What this task involves: Starting at the line below holding "HfCl4 adsorbed on" and stopping at the line holding "P on S's site", print every line exactly, both ends included, and leave the rest out.

---*---

{"formula": "CaMg7SeSTe6", "sg": "Pm", "xc": "r2SCAN", "remark": "doubtful: the cell and its end members may not have kept one structure", "ΔE_mix vs. Pm Mg8SeSTe6 and Pm Ca8SeSTe6 [meV atom⁻¹]": 24.70}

Crystal  Symmetry  Case  Theory  Remark  Result
bare Mo(100) following sulfur adsorption, 1.3 × 10¹⁴ cm⁻² S added  -  0.79 nm² supercell  rev-vdW-DF2//r2SCAN+rVV10  a rebuilt layer, which a real surface needn't reach; r2SCAN+rVV10 missed its lab check on level shifts; r2SCAN+rVV10's magnetism here may be an artefact  E_vac − EF 4.28 eV; shift in work function (ΔΦ) caused by the surface modification -0.08 eV
aqueous conversion of [Ni(C2H6NO)(H2O)4]⁺ (octahedral, triplet, ligand bound by 1 alcohol O and 1 amine N) to [Ni(C2H7NO)(OH)(H2O)4]⁺ (octahedral, triplet, ligand bound by 1 amine N, protonated at alcohol O)  -  balanced by liquid water; ligand, in any protonation state: ethanolamine  PBE0-D3(BJ)/SMD//B3LYP-D4 with no outer waters  not checked against measurements  ΔG° at 25 °C 1.2 kJ/mol
CH₃F* on W(110)  -  -  rev-vdW-DF2  -  ΔZPE of adsorption 0.03 eV; net Bader charge of the adsorbate -0.05 e; adsorption-induced work function change at a coverage of one adsorbate per 1.14 nm² -0.67 eV; highest adsorbate normal-mode frequency (harmonic approximation) 3073 cm^-1
a free-standing (101) film of 5 cation layers cut from tetragonal (P42/nmc) HfO2  -  indexed on a 3.6 × 3.6 × 5.2 Å cell, with 1 HCl taken up on each face per 45 Å² cell  r2SCAN on r2SCAN+rVV10 geometries  not checked against measurements; sensitive to the arrangement of H  absolute difference in E_vac between the top and bottom surfaces 0.00 eV
amorphous InGaZnO₄ quenched at 270 K/ps  -  O atom (bonded to 2 In and 1 Ga at 1.86 to 2.26 Å), sample 5, generated by quenching, no defect introduced  r2SCAN meta-GGA  such values missed their lab check; a learned potential made the glass  ¹⁷O QCC (C_Q) 5.24 MHz; quadrupolar asymmetry 0.36
amorphous SiO2 on amorphous InGaZnO4  -  added F atom (bonded to 1 Ga at 1.90 Å and 1 In at 2.19 Å with an angle of 115°; 1.3 Å into the amorphous InGaZnO4 from the interface) at an O vacancy with added F (charge +1; 1.3 Å into the amorphous InGaZnO4 from the interface) in a stack  r2SCAN ΔSCF on HSE06 geometries  atoms' shifts narrowly missed their lab check; one small model of the interface; includes a wider rearrangement of the stack  F 1s binding energy relative to the valence band maximum of amorphous InGaZnO₄, calibrated to one measured peak 683.74 eV
rutile TiO2 with 1 Al for Ti and 1 F for O in 8 formula units  -  lowest arrangement found, (110) film clamped to the lattice of SnO2, space group P1  DD-PBE0 on r2SCAN+rVV10 geometries  not checked against measurements  calculated E_gap 3.85 eV
HfCl4 adsorbed on TiN(111), with a full layer of O in the places of the next N, and H on one O in three  -  coverage 1.08 per nm², intact  r2SCAN+rVV10  an idealized termination  surface preparation energy (distortion to the adsorption geometry) 0.68 eV; E(adsorbate in adsorbed geometry) − E(relaxed free adsorbate) 2.58 eV; E_int between the deformed adsorbate and surface -4.64 eV; non-local dispersion part of the adsorption energy -0.58 eV; ΔZPE of adsorption 0.02 eV; harmonic wavenumber of the highest-frequency adsorbate mode 363 cm^-1
CHNH* → CNH* + H* on the Ni/Si-terminated NiSi(010) surface (lattice parameters b < a < c)  -  -  RPBE//rev-vdW-DF2  not checked against measurements  reaction energy relative to isolated adsorbed species, without coadsorbate interactions 0.61 eV
gas-phase reaction PEt3 → PEt2 + Et  -  -  CCSD(T)//PBE0-D3(BJ)  -  reaction enthalpy for bond cleavage at 298 K 296.1 kJ/mol
gaseous BMe2(NSi2H6)  -  name: (disilylamino)dimethylborane  r2SCAN-D4//ωB97X-D3(BJ)  this method's mean absolute error is over its lab check's limit  ionization energy without geometry relaxation 9.52 eV
Rh2Si  Pnma  (111) surface, outer planes as cut: Rh/Rh/Rh/Rh at depths of 0.0/0.1/0.3/0.5 Å, axes: 5.5 × 3.9 × 7.4 Å  RPBE//rev-vdW-DF2  not checked against measurements  E_surf (at mid-range chemical potentials) 1.89 J/m2
P on S's site in free-standing monolayer 2H-WS2  -  -  HSE06 hybrid DFT  -  charge state with the lowest formation energy at midgap EF -1 e; most positive stable charge state 0.00 e; lower limit of the stable charge-state range -1 e
fluorite-type CoSi2  Fm-3m  Ta on Co's site next to a vacancy of Co, in the lowest form on its migration path  RPBE  not checked against measurements  relaxation volume 9.0 Å^3
methylated a-SiO₂ (SiOCH model) with 2.8 Si-CH₃ and 1.4 OH per nm²  -  reaction C3H9Si* + H2 → C3H10Si + H* at a full inhibitor layer of (dimethylamino)trimethylsilane (bound by SiMe3(NMe2) + H* → SiC3H9* + C2H7N; 0.7 per nm²), surface cell area 1.45 nm², p = 10 Pa  transition-state theory on r2SCAN+rVV10  this method missed its lab check on layers' densities and losses; one patch of a glass that a learned potential made; the slab may have a lower form  log₁₀ of the net reaction rate per surface site (s⁻¹) at 150 °C, side reactions ignored -28.3; log₁₀ of the net reaction rate per surface site (s⁻¹) at 250 °C, side reactions ignored -22.4; log₁₀ of the net reaction rate per surface site (s⁻¹) at 350 °C, side reactions ignored -18.4; log₁₀ of the net reaction rate per surface site (s⁻¹) at 450 °C, side reactions ignored -15.5
bond scission of adsorbed CH₃CH₂CH₂CH₂ that gives CH₃CH₂CHCH₂* and H* on ruthenium (101̄5)  -  -  rev-vdW-DF2  this method missed its lab check  intrinsic activation energy of the surface step, from the adsorbed reactant 0.06 eV
ligand-exchange equilibrium [TaO(OH)₃(H₂O)₂] + C₂H₄O₂ ⇌ [Ta(C₂H₃O₂)(OH)₄(H₂O)] + H₂O in water  -  ligand, in any protonation state: acetate  ωB97M-V/C-PCM//B3LYP-D4 with no outer waters  not checked against measurements, and ωB97M-V/SMD's mean absolute error on binding constants is 8.1 log units  log10 equilibrium constant (25 °C) 7.0
Ca₂GeIn₂Sr  Cmcm  r2SCAN-relaxed structure, a < b < c  LAK  -  ballistic conductance per unit area across the (111) plane 0.341 ×10¹⁵ S/m²
amorphous indium zinc oxide with an atomic In:Zn ratio of 1:5  -  O atom (of a hydroxyl; neighbours Zn at 1.98 Å (which has 3 O), Zn at 2.06 Å (5 O), In at 2.27 Å (7 O); H at 0.972 Å; 0.97 Å from the defect) at interstitial H (charge -1; as a hydroxyl; nearest metals Zn at 2.4 Å, Zn at 2.5 Å, Zn at 2.5 Å, Zn at 2.5 Å and Zn at 2.6 Å)  LAK ΔSCF on r2SCAN geometries  a learned potential made the glass; it may ionize in a larger cell; metals trap two of the electrons, and in HSE06 such forms are almost never as stable as charge +1; without the cell's charged background, about 0.2 eV higher per unit of positive charge  O 1s binding energy relative to the average for oxygen in the defect-free film 1.41 eV
Si-I  -  Se_Si–Se_Si complex, charge 0, atom: Si with 3 Si at 2.32 to 2.34 Å and 1 Se at 2.41 Å, 2.4 Å from the defect  HSE06 ΔSCF on r2SCAN geometries  such values missed their lab check; one k-point can split like atoms by about 0.3 eV; the frozen core may make Si's shifts 10 to 20% too large; less sure, as charge may have moved towards the hole  change in silicon 2p binding energy from its perfect-crystal value 0.28 eV
amorphous indium zinc oxide with an atomic In:Zn ratio of 1:1  -  O atom (of a hydroxyl; neighbours In at 2.12 Å (which has 5 O), In at 2.16 Å (5 O), Zn at 2.46 Å (5 O); H at 1.040 Å; 1.04 Å from the defect) at interstitial H (charge +1; as a hydroxyl; nearest metals Zn at 2.4 Å, In at 2.5 Å, Zn at 2.6 Å, In at 2.7 Å and Zn at 2.7 Å)  r2SCAN with a full core hole  such values missed their lab check; a learned potential made the glass; includes a lasting rearrangement of the glass  O K-edge XAS onset shift vs. the same atom in the defect-free structure 1.53 eV; O K-edge XAS spectral centroid relative to that of the same atom in the absence of the defect 1.45 eV
hydroxylated α-Al₂O₃(0001) slab bearing 15.3 bridging OH per square nanometer of surface  -  band of the bend of OH bonded to two Al (the lower in wavenumber of 2 such; one mode per cell) at the reacting site before the step O-H* + SiH3(NSi2H6) → O-SiH3* + disilazane, 1.4 nm² surface cell  rev-vdW-DF2  such values missed their lab check in r2SCAN+rVV10; less sure, as it couples to atoms that were held  harmonic frequency 763 cm^-1
ordered Hf₀.₅Zr₀.₅O₂  P1̄  In_Zr defect, alloy with an ordered atomic arrangement  DD-RSH-CAM  -  In–O nearest-neighbour bond length for charge +3 2.01 Å; off-centre displacement of the In atom at charge +3 0.74 Å; In–O nearest-neighbour bond length for charge +2 2.06 Å; off-centre displacement of the In atom at charge +2 0.32 Å; In–O nearest-neighbour bond length for charge +1 2.09 Å; off-centre displacement of the In atom at charge +1 0.23 Å
cubic NZr  -  r2SCAN-relaxed structure  r2SCAN + spin-orbit coupling + Boltzmann transport with a constant mean free path  not checked against measurements  orbital MR (B ⊥ I, Bλ = 100 T nm, three-axis average) 0.56 %; orbital MR (B ⊥ I, Bλ = 1000 T nm, three-axis average) 9.0 %; three-axis-averaged longitudinal orbital magnetoresistance at Bλ = 100 T·nm 0.33 %; three-axis-averaged longitudinal orbital magnetoresistance at Bλ = 1000 T·nm 3.4 %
r²SCAN+rVV10 gives the (111) surface of NaLiCa4Sb2O2 (space group P-4m2) a surface energy σ of 0.8 J/m2. r²SCAN+rVV10 gives RbLiHgTe2 (0 1 1) (space group Pnma) a surface energy σ of 0.4 J/m2. r²SCAN+rVV10 predicts that ordered Ag3Sn1.5Ge1.5Si2P6 (1 0 1) (space group Cm) (remark: may be polar) has a surface energy σ of 1.0 J/m2. r²SCAN+U gives Bi2MnHfO6 (10-11) (space group R3) (remark: may be polar) a surface energy σ of 0.9 J/m2. r²SCAN+rVV10 gives RbAgCdTe2 (2 0 1) (space group Pnma) (remark: may be polar) a surface energy σ of 0.4 J/m2. r²SCAN gives Ho2HfO2N2 (1 1 1) (space group Pbam) a surface energy σ of 1.3 J/m2. r²SCAN+rVV10 predicts that W5Mo (1 3 1) (space group Cmmm) has a surface energy σ of 3.8 J/m2. r²SCAN gives the (001) surface of Cu2CdSiS4 (space group I-42m) a surface energy σ of 0.4 J/m2. r²SCAN gives SrCdInSbO6 (0001) (space group R3) a surface energy σ of 0.7 J/m2. r²SCAN+rVV10 predicts that the (170) surface of Cu2Be13Te14 (space group P2221) has a surface energy σ of 0.6 J/m2. r²SCAN predicts that ordered K0.5Li0.5LuO2 (0001) (space group P-3m1) (remark: may be polar) has a surface energy σ of 2.1 J/m2. r²SCAN predicts that Ge3P5 (0 1 0) (space group Cm) has a surface energy σ of 1.0 J/m2. r²SCAN+rVV10 gives Zn4In2As3I5 (0 1 0) (space group Pmm2) a surface energy σ of 0.3 J/m2. r²SCAN predicts that Co3Ir (20-21) (space group P6_3/mmc) has a surface energy σ of 2.5 J/m2. r²SCAN+rVV10 predicts that PbLa2S4 (1 0 0) (space group I-42d) (alternative termination) (remark: may be polar) has a surface energy σ of 0.9 J/m2. r²SCAN gives the (041) surface of Li4ZnGa2 (space group Cmcm) a surface energy σ of 0.8 J/m2.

---*---

Answer box:
HfCl4 adsorbed on TiN(111), with a full layer of O in the places of the next N, and H on one O in three  -  coverage 1.08 per nm², intact  r2SCAN+rVV10  an idealized termination  surface preparation energy (distortion to the adsorption geometry) 0.68 eV; E(adsorbate in adsorbed geometry) − E(relaxed free adsorbate) 2.58 eV; E_int between the deformed adsorbate and surface -4.64 eV; non-local dispersion part of the adsorption energy -0.58 eV; ΔZPE of adsorption 0.02 eV; harmonic wavenumber of the highest-frequency adsorbate mode 363 cm^-1
CHNH* → CNH* + H* on the Ni/Si-terminated NiSi(010) surface (lattice parameters b < a < c)  -  -  RPBE//rev-vdW-DF2  not checked against measurements  reaction energy relative to isolated adsorbed species, without coadsorbate interactions 0.61 eV
gas-phase reaction PEt3 → PEt2 + Et  -  -  CCSD(T)//PBE0-D3(BJ)  -  reaction enthalpy for bond cleavage at 298 K 296.1 kJ/mol
gaseous BMe2(NSi2H6)  -  name: (disilylamino)dimethylborane  r2SCAN-D4//ωB97X-D3(BJ)  this method's mean absolute error is over its lab check's limit  ionization energy without geometry relaxation 9.52 eV
Rh2Si  Pnma  (111) surface, outer planes as cut: Rh/Rh/Rh/Rh at depths of 0.0/0.1/0.3/0.5 Å, axes: 5.5 × 3.9 × 7.4 Å  RPBE//rev-vdW-DF2  not checked against measurements  E_surf (at mid-range chemical potentials) 1.89 J/m2
P on S's site in free-standing monolayer 2H-WS2  -  -  HSE06 hybrid DFT  -  charge state with the lowest formation energy at midgap EF -1 e; most positive stable charge state 0.00 e; lower limit of the stable charge-state range -1 e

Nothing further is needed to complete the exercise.